Task directions:
Please show each line of the listing where "same" is present.

Data provided:
formula & system & functional & remark & result \\
\hline
methylated amorphous SiO2 (a model of SiOCH), with 2.8 Si-CH3 and 1.4 OH per nm² & reaction O-[C3H9Si]* + MoO2Cl2 → O-MoOCl2(O[C3H9Si])* at a full inhibitor layer of (dimethylamino)trimethylsilane (bound by SiMe3(NMe2) + H* → SiC3H9* + C2H7N; 0.7 per nm²), 1.45 nm² cell & optB88-vdW//r²SCAN+rVV10 & not checked against measurements; one patch of a glass that a learned potential made; the slab may have a lower form & apparent activation energy relative to the separated reactants 0.87 eV; activation barrier from the adsorbed state 1.50 eV; adsorbed-product state energy with respect to the isolated reactants -0.70 eV \\
Ru (0001), bare & reaction [C2H2N3]H* + Hf(NMe2)4 → [C2H2N3]Hf(NMe2)3* + HNMe2 (Hf(NMe2)4 = tetrakis(dimethylamido)hafnium) at a full inhibitor layer of 1,2,4-triazole (bound by triazole → C2H3N3*; 3.8 per nm²), 1.57 nm² cell & rev-vdW-DF2//r²SCAN+rVV10 & not checked against measurements & apparent activation energy relative to the separated reactants 0.43 eV; activation barrier from the adsorbed state 1.19 eV; adsorbed-product state energy with respect to the isolated reactants 0.26 eV; reaction energy from the separated reactants to the separated products -0.16 eV \\
amorphous Al$_{2}$O$_{3}$ with 7.2 OH per 100 Å² of surface & reaction O-H* + MoCl5 → O-MoCl4* + HCl at a full inhibitor layer of dichlorodimethylsilane (bound by SiMe2Cl2 + H* → SiC2H6Cl* + HCl; 3.6 per nm²), less one molecule per cell,, 1.11 nm² cell & rev-vdW-DF2//r²SCAN+rVV10 & not checked against measurements; one patch of a glass that a learned potential made; the slab has a lower form & apparent activation energy relative to the separated reactants 0.73 eV; activation barrier from the adsorbed state 1.29 eV; change in transition-state energy on inhibition, inhibited minus uninhibited, most favourable site on each surface 1.74 eV; adsorbed-product state energy with respect to the isolated reactants 0.21 eV; reaction energy from the separated reactants to the separated products -0.18 eV \\
W (110), bare & reaction W(CO)6 → W(CO)5* + CO*, 1.13 nm² cell & r²SCAN+rVV10 & this method missed its lab check on barriers; a lower path may exist; other bonds change too & apparent activation energy relative to the separated reactants -5.43 eV \\
a-Si$_{3}$N$_{4}$ with an areal density of 4.3 per nm² for NH$_{2}$ and 4.3 per nm² for NH & reaction [CHO2]* + Mo(CO)6 → [CHO2]Mo(CO)5* + CO at a full inhibitor layer of HCOOH (bound by HCOOH + NH2* → CHO2* + NH3; 4.3 per nm²), 1.16 nm² cell & HSE06-D3(BJ)//r²SCAN+rVV10 & not checked against measurements; an unconfirmed saddle; its edge-sharing tetrahedra may be unusually reactive; one patch of a glass that a learned potential made; the slab has a lower form & apparent activation energy relative to the separated reactants 0.83 eV; activation barrier from the adsorbed state 1.46 eV \\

r2SCAN+rVV10//rev-vdW-DF2 gives cyclo[CH(SiCl2)CHCHCHCH](ads) → cyclo[CH(SiCl)CHCHCHCH](ads) + Cl(ads) over Si-terminated CoSi2 (111) (remark: the same calculation in rev-vdW-DF2 missed its lab check) an activation energy from the adsorbed reactant of 0.44 eV.

DD-RSH-CAM predicts that Ru on Cd's site in wurtzite CdS (P63mc) (remark: a charge may not be stable) has an emission linewidth at 300 K for electron capture by the +2 charge state of 0.42 eV.

RPBE//r2SCAN+rVV10 predicts that the reaction BH3(g) → BH2* + H* (dissociative adsorption; BH2 goes to the Ge rest atom and H to the Ge adatom) at an adatom and the nearest rest atom (bare Ge and bare Ge) on clean germanium (111) surface with a 2×2 array of adatoms (slab model with a 1.66 nm² lateral cell) (remark: r2SCAN+rVV10 missed its lab check on barriers; other bonds change too) has an E_a from the adsorbed state of 1.15 eV, a transition-state energy relative to the separated reactants of 0.29 eV and a reverse barrier of 0.37 eV.

r2SCAN+rVV10 gives HfI4 adsorbed on amorphous TiO2 with 4.1 OH per nm² (1.46 nm² cell) (remark: one patch of a glass that a learned potential made) an adsorption-induced dipole moment per cell, positive if its positive end points away from the surface of -0.70 e Å, a ZPVE contribution to the adsorption energy of 0.05 eV and a harmonic entropy change of adsorption, ΔS_ads(250 °C, 1 bar) of -208 J/(mol K).

PBEsol gives w-AlN:Sc with Sc at 25% of cation sites, filling adjacent (0001) cation layers successively (relaxed lattice, Al36Sc12N48 simulation cell) (remark: the same calculation in r2SCAN+rVV10 missed its lab check) a kt² of 7.6 %.

one-shot HSE06 on r2SCAN+rVV10 orbitals and geometries predicts that a polar o-phase (Pca21) ZrO2 (110) film with 8 layers of metal ions and vacuum on both sides (polar axis [001], HF-covered surfaces (3 HF/37 Å² each)) (remark: this method missed its lab check; sensitive to the arrangement of H; the k-mesh can miss a band edge) has an E_vac − E_VBM(bulk) averaged over both surfaces of 8.61 eV.

PBE0-D3(BJ) predicts that gaseous TeMe(OtBu) has a permanent electric dipole moment of 1.49 D, an E(HOMO) of -5.78 eV, a calculated H-L gap of 4.62 eV, a vibrational zero-point energy of 425.1 kJ mol⁻¹, an absolute entropy at 298 K (standard state) of 419 J/(mol K) and a harmonic IR peak position of the most intense band of 1210 cm-1.

scalar-relativistic CCSD(T) gives an isolated Ru⁰–Te⁰ atom pair (pair energy minus the sum of the isolated-atom energies, lowest state found) (remark: not checked against measurements) an E_int at R = 1 Å of 262.4 eV, an E_int at R = 1.1 Å of 171.7 eV, an E_int at R = 1.2 Å of 111.6 eV, an E_int at R = 1.3 Å of 72.35 eV, an E_int at R = 1.4 Å of 45.90 eV and an E_int at R = 1.5 Å of 28.28 eV.

ωB97M-V//ωB97X-D3(BJ) predicts that the gas-phase ion-pair formation e⁻ + HOCl → OH⁺ + Cl⁻ + e⁻ (remark: not checked against measurements) has a thermochemical reaction threshold ΔE(0 K) of 11.77 eV.

scalar-relativistic PBE0 predicts that an isolated N⁰–Se⁰ atom pair (pair energy minus the sum of the isolated-atom energies, lowest state found) (remark: not checked against measurements) has an E_int at R = 0.125 Å of 11202.5 eV, an E_int at R = 0.15 Å of 8060.8 eV, an E_int at R = 0.2 Å of 4610.5 eV, an E_int at R = 0.25 Å of 2936.7 eV, an E_int at R = 0.3 Å of 1999.4 eV and an E_int at R = 0.35 Å of 1367.5 eV.

CCSD(T)//PBE0-D3(BJ) gives the gas-phase reaction RuOF4 → RuOF3 + F (remark: not checked against measurements) a reaction enthalpy at 298 K of 286.3 kJ mol⁻¹.

binary-encounter-Bethe (BEB) theory on Hartree-Fock orbitals with an ωB97M-V threshold gives gaseous PbF2 (name: lead difluoride) (remark: not checked against measurements; too low, as an outer core shell is left out) a maximum total electron ionization cross section σ_max of 5.27 Å² and a position of the maximum in the electron ionisation cross-section of 96 eV.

Expected answer:
r2SCAN+rVV10//rev-vdW-DF2 gives cyclo[CH(SiCl2)CHCHCHCH](ads) → cyclo[CH(SiCl)CHCHCHCH](ads) + Cl(ads) over Si-terminated CoSi2 (111) (remark: the same calculation in rev-vdW-DF2 missed its lab check) an activation energy from the adsorbed reactant of 0.44 eV.
PBEsol gives w-AlN:Sc with Sc at 25% of cation sites, filling adjacent (0001) cation layers successively (relaxed lattice, Al36Sc12N48 simulation cell) (remark: the same calculation in r2SCAN+rVV10 missed its lab check) a kt² of 7.6 %.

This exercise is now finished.